§ Directions
From the listing below, copy each line that holds "rhombohedral".

--- START ---

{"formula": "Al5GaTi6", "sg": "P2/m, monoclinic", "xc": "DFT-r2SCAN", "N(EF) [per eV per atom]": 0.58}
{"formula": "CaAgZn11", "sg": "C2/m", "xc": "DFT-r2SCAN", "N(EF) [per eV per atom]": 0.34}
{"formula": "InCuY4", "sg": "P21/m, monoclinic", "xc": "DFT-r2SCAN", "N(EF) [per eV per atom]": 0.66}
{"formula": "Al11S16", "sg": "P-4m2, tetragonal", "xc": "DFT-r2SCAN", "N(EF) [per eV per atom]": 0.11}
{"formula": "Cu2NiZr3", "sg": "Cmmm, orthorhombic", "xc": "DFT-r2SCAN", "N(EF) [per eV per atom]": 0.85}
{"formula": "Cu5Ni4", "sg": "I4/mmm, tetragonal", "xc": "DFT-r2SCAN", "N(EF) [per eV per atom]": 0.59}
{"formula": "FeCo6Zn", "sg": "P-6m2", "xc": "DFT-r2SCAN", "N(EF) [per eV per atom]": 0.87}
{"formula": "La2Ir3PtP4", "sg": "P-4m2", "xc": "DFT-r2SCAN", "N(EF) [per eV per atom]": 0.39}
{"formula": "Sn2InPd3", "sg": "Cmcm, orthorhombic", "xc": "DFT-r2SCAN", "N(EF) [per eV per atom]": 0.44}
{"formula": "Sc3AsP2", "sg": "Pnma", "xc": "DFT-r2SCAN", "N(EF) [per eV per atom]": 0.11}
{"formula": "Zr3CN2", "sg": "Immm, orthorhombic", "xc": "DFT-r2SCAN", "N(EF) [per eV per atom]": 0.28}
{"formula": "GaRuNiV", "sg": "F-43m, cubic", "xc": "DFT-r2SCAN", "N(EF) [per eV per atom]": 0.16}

--- END ---
--- START ---

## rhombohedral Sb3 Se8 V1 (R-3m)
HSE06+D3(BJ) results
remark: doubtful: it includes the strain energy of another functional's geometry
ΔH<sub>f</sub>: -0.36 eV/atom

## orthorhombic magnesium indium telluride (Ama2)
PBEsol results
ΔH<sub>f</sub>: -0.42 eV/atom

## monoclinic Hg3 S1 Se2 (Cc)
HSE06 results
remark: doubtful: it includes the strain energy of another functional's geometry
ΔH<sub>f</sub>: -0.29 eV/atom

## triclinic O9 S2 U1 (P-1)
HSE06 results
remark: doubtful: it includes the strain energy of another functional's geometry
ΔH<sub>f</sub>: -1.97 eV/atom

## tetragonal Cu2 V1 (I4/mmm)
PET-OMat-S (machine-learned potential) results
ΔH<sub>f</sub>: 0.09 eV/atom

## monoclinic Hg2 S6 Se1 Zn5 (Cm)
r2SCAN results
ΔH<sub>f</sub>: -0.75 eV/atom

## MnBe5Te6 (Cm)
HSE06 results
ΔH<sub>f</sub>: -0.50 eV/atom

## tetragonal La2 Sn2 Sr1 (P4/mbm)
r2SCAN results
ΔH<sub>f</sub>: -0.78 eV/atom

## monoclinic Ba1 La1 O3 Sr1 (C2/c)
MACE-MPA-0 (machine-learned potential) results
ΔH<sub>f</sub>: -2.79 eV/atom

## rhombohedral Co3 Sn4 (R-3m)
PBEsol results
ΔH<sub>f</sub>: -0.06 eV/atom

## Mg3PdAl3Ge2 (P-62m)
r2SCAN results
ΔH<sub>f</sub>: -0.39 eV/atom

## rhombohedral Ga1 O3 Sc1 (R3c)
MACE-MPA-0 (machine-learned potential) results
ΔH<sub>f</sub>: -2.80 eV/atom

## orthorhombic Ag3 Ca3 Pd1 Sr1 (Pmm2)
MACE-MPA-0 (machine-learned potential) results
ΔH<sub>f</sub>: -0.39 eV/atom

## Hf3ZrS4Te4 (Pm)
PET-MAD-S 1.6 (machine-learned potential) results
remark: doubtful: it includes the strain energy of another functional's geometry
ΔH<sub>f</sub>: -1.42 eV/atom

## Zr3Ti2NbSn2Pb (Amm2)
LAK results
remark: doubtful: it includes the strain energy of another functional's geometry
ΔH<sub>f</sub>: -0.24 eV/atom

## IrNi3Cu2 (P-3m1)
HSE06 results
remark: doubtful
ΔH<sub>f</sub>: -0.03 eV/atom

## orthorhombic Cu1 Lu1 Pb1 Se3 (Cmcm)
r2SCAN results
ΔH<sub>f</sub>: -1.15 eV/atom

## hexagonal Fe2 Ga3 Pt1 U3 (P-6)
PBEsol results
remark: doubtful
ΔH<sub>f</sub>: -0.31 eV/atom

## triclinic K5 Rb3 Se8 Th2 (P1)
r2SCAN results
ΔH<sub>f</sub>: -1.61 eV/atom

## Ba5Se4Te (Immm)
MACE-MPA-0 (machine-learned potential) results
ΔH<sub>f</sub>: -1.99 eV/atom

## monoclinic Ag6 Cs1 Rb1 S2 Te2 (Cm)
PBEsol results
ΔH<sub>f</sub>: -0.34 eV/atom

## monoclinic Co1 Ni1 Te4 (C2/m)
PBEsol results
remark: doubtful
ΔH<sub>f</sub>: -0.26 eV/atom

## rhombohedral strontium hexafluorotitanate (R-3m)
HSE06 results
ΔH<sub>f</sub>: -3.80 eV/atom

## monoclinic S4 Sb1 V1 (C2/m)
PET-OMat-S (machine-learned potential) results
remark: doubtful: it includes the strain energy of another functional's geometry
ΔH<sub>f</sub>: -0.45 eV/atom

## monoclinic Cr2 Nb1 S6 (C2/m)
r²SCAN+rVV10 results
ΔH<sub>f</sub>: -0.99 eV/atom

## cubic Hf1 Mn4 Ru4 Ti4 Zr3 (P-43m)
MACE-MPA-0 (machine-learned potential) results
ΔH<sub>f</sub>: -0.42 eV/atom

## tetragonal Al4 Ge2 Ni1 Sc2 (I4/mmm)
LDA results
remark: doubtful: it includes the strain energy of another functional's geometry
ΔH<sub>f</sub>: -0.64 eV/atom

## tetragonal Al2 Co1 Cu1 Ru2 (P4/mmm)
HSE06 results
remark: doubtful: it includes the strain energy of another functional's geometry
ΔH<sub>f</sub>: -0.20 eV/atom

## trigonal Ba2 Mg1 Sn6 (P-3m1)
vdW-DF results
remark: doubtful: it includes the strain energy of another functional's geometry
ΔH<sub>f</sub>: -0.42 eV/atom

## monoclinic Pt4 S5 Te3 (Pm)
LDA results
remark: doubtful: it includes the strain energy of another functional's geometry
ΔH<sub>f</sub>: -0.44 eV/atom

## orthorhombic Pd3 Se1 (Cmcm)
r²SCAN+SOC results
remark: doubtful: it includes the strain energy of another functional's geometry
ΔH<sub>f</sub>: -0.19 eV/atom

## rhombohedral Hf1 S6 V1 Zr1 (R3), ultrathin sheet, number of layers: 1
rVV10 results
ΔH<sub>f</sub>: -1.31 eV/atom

--- END ---

§ Reply to the task
## rhombohedral Sb3 Se8 V1 (R-3m)
## rhombohedral Co3 Sn4 (R-3m)
## rhombohedral Ga1 O3 Sc1 (R3c)
## rhombohedral strontium hexafluorotitanate (R-3m)
## rhombohedral Hf1 S6 V1 Zr1 (R3), ultrathin sheet, number of layers: 1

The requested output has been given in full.